# TASK GOAL
Retype, exactly as they appear below, the lines between the line holding "orthorhombic Rh-Au-Zn compound" and the line holding "gap 0.97 eV \\", both ends included.

----------

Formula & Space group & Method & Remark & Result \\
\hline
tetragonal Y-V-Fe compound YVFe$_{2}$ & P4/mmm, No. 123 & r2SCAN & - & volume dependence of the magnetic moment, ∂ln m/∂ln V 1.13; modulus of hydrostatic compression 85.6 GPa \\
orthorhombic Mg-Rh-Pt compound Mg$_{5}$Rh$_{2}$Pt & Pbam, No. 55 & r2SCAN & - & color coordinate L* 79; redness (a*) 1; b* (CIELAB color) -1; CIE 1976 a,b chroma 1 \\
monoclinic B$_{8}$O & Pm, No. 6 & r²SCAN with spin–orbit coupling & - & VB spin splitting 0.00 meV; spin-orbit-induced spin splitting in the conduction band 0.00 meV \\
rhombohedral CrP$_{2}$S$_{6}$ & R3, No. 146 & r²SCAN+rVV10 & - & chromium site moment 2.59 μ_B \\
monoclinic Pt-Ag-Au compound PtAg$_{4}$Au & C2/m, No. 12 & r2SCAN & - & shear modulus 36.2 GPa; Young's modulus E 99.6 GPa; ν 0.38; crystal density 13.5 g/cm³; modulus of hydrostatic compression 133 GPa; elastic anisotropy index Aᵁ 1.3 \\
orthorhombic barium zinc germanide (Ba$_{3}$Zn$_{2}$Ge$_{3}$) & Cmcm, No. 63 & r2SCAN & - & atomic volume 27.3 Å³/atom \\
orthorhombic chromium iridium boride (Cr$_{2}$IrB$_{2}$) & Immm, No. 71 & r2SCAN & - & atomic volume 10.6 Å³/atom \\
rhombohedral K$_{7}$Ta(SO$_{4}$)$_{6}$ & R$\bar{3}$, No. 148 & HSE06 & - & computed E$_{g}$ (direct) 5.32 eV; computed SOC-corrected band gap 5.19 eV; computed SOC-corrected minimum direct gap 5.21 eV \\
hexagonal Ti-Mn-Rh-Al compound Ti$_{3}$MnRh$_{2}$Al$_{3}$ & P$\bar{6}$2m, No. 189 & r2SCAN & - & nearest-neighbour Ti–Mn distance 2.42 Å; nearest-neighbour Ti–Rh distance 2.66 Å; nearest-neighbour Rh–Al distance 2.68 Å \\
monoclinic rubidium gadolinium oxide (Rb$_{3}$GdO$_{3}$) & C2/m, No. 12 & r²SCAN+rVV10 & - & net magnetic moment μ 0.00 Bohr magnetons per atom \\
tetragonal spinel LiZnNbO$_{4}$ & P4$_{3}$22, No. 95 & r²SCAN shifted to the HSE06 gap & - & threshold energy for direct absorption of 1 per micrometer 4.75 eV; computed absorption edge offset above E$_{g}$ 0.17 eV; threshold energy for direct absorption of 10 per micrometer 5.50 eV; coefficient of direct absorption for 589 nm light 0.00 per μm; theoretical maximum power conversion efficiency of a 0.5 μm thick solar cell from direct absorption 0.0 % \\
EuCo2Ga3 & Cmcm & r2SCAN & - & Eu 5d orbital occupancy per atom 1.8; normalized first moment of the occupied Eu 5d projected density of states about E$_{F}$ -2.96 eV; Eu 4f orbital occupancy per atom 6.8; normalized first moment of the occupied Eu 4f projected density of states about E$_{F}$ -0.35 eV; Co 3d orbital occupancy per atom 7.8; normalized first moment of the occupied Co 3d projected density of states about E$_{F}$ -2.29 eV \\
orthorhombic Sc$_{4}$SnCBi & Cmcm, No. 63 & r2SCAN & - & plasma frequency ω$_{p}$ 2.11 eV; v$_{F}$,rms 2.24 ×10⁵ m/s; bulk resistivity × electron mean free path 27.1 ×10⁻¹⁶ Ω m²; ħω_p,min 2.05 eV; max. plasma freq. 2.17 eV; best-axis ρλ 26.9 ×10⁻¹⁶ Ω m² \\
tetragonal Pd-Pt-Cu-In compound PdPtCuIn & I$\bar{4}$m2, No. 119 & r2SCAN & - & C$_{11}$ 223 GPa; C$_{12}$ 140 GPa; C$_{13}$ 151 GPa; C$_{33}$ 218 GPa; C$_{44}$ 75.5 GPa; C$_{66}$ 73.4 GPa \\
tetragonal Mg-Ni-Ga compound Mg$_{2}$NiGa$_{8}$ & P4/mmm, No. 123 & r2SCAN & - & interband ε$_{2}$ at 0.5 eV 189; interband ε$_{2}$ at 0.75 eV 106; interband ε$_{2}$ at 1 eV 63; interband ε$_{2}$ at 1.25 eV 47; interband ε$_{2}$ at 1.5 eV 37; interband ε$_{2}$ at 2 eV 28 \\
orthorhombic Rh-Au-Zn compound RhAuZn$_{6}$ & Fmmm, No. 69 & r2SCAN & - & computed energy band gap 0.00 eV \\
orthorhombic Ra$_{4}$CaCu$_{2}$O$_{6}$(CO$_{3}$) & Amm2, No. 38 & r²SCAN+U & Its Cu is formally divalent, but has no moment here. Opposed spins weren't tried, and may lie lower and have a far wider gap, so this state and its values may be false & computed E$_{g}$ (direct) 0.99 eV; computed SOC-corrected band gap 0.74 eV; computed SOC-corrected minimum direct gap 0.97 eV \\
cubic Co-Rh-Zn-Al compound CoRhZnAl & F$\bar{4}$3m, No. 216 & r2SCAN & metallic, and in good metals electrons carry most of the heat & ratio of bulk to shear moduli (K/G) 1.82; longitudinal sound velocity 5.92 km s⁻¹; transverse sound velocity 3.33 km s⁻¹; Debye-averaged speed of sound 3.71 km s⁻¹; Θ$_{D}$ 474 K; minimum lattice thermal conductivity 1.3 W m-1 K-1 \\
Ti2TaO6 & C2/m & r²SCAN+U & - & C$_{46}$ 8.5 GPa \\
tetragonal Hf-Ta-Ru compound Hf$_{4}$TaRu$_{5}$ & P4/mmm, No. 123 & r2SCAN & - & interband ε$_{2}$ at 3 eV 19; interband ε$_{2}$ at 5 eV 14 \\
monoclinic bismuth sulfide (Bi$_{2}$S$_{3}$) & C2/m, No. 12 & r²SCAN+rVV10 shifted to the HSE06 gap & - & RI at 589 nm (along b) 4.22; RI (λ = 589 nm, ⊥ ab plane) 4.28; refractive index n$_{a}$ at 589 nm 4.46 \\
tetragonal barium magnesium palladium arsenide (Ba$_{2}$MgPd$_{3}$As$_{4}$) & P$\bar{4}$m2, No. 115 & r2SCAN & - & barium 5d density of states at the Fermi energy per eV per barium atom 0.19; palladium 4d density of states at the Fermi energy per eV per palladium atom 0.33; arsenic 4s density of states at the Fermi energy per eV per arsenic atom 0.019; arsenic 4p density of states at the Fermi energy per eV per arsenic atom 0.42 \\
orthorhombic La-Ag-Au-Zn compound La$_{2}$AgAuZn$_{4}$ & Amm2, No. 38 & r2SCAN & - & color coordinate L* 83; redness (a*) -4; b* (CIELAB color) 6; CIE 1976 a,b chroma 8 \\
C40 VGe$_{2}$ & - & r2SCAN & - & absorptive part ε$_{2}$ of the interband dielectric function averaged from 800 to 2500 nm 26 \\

----------

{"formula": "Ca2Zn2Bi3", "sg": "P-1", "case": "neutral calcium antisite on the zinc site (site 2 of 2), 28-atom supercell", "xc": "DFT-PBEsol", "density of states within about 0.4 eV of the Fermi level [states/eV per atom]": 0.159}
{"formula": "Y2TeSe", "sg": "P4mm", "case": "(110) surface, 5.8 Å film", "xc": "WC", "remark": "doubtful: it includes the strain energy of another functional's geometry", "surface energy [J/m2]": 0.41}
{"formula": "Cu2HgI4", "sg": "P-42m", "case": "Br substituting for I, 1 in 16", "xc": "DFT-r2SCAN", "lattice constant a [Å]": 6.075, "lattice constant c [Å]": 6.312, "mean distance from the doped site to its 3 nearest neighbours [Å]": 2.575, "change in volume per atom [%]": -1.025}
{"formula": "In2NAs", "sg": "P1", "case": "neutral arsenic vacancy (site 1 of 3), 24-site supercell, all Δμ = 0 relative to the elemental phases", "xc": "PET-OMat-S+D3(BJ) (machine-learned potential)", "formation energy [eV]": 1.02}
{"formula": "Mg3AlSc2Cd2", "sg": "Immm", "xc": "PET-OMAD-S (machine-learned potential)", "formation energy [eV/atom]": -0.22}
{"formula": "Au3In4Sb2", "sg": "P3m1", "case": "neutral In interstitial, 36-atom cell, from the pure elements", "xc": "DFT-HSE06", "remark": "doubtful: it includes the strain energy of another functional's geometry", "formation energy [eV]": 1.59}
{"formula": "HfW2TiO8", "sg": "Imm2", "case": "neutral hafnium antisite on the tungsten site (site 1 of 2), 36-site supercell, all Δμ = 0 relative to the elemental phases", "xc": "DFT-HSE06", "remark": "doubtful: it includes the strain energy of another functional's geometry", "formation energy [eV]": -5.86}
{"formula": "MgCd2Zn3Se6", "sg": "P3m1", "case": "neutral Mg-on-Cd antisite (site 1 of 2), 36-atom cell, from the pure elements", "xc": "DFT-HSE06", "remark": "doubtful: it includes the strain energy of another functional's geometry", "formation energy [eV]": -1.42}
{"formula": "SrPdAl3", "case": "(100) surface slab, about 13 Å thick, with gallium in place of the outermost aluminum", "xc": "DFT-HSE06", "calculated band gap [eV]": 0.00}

----------

# RESULT BELOW
orthorhombic Rh-Au-Zn compound RhAuZn$_{6}$ & Fmmm, No. 69 & r2SCAN & - & computed energy band gap 0.00 eV \\
orthorhombic Ra$_{4}$CaCu$_{2}$O$_{6}$(CO$_{3}$) & Amm2, No. 38 & r²SCAN+U & Its Cu is formally divalent, but has no moment here. Opposed spins weren't tried, and may lie lower and have a far wider gap, so this state and its values may be false & computed E$_{g}$ (direct) 0.99 eV; computed SOC-corrected band gap 0.74 eV; computed SOC-corrected minimum direct gap 0.97 eV \\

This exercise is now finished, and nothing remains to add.